### WHAT NEEDS TO BE DONE:
Search the entries for the word "PdZn" and pull out each line that has it.
[[ INFORMATION, beginning ]]
Hf$_5$Sn$_3$/O-terminated diamond (001) metal-semiconductor junction; ML-r2SCAN with HSE06 band edges (remark: this method failed a lab check); Schottky barrier to the conduction band: 2.84 eV
NiGe/c-BN (001) metal-semiconductor junction; ML-r2SCAN with HSE06 band edges (remark: this method failed a lab check); Schottky barrier to the conduction band: 3.30 eV
PdSn/CdTe (001) metal-semiconductor junction; ML-r2SCAN with HSE06 band edges (remark: this method failed a lab check); Schottky barrier to the conduction band: 0.38 eV
PdGe/4H-SiC (0001) metal-semiconductor junction; ML-r2SCAN with HSE06 band edges (remark: this method failed a lab check); Schottky barrier to the conduction band: 1.60 eV
VN/AlGaN$_2$ (10-10) metal-semiconductor junction; ML-r2SCAN with HSE06 band edges (remark: this method failed a lab check); Schottky barrier to the conduction band: 1.93 eV
Au3In on 3C-SiC(110); ML-r2SCAN with HSE06 band edges (remark: this method failed a lab check); Schottky barrier to the conduction band: 0.58 eV
Ti$_3$Sb/Si (110) metal-semiconductor junction; ML-r2SCAN with HSE06 band edges (remark: this method failed a lab check); Schottky barrier to the conduction band: 0.30 eV
Ni$_4$B$_3$/GaN (10-10) metal-semiconductor junction; ML-r2SCAN with HSE06 band edges (remark: this method failed a lab check); Schottky barrier to the conduction band: 0.87 eV
HfC/ZnO (0001) metal-semiconductor junction; ML-r2SCAN with HSE06 band edges (remark: this method failed a lab check); Schottky barrier to the conduction band: -0.44 eV
Hf$_5$Ga$_3$/Ga$_2$AsSb (110) metal-semiconductor junction; ML-r2SCAN with HSE06 band edges (remark: this method failed a lab check); Schottky barrier to the conduction band: 0.02 eV
Pt7Cu on ZnS(110); ML-r2SCAN with HSE06 band edges (remark: this method failed a lab check); Schottky barrier to the conduction band: 1.56 eV
Ta$_5$Sb$_4$/Ge (111) metal-semiconductor junction; ML-r2SCAN with HSE06 band edges (remark: this method failed a lab check); Schottky barrier to the conduction band: 0.63 eV
OsO$_2$/AlP (110) metal-semiconductor junction; ML-r2SCAN with HSE06 band edges (remark: this method failed a lab check); Schottky barrier to the conduction band: 1.02 eV
CaAu5 on Ge(111); ML-r2SCAN with HSE06 band edges (remark: this method failed a lab check); Schottky barrier to the conduction band: 0.55 eV
Ni$_3$B/4H-SiC (000-1) metal-semiconductor junction; ML-r2SCAN with HSE06 band edges (remark: this method failed a lab check); Schottky barrier to the conduction band: 1.25 eV
YGa2 on AlGaN2(0001); ML-r2SCAN with HSE06 band edges (remark: this method failed a lab check); Schottky barrier to the conduction band: 1.57 eV
PdZn/InAlP$_2$ (001) metal-semiconductor junction; ML-r2SCAN with HSE06 band edges (remark: this method failed a lab check); Schottky barrier to the conduction band: 1.16 eV
LaSi/InAlAs$_2$ (001) metal-semiconductor junction; ML-r2SCAN with HSE06 band edges (remark: this method failed a lab check); Schottky barrier to the conduction band: 0.18 eV
MgAu/InAlP$_2$ (110) metal-semiconductor junction; ML-r2SCAN with HSE06 band edges (remark: this method failed a lab check); Schottky barrier to the conduction band: 1.19 eV
YAu/CdZnTe$_2$ (001) metal-semiconductor junction; ML-r2SCAN with HSE06 band edges (remark: this method failed a lab check); Schottky barrier to the conduction band: 0.30 eV
PdZn/GaN (000-1) metal-semiconductor junction; ML-r2SCAN with HSE06 band edges (remark: this method failed a lab check); Schottky barrier to the conduction band: 1.93 eV
NiSb$_2$/Si (111) metal-semiconductor junction; ML-r2SCAN with HSE06 band edges (remark: this method failed a lab check); Schottky barrier to the conduction band: 0.63 eV
ZrPd$_3$/Si (001) metal-semiconductor junction, with segregated Ge; ML-r2SCAN with HSE06 band edges (remark: this method failed a lab check); Schottky barrier to the conduction band: 0.51 eV
HfH$_2$/3C-SiC (001) metal-semiconductor junction; ML-r2SCAN with HSE06 band edges (remark: this method failed a lab check); Schottky barrier to the conduction band: 0.42 eV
[[ INFORMATION, end ]]
### TASK ANSWER:
PdZn/InAlP$_2$ (001) metal-semiconductor junction; ML-r2SCAN with HSE06 band edges (remark: this method failed a lab check); Schottky barrier to the conduction band: 1.16 eV
PdZn/GaN (000-1) metal-semiconductor junction; ML-r2SCAN with HSE06 band edges (remark: this method failed a lab check); Schottky barrier to the conduction band: 1.93 eV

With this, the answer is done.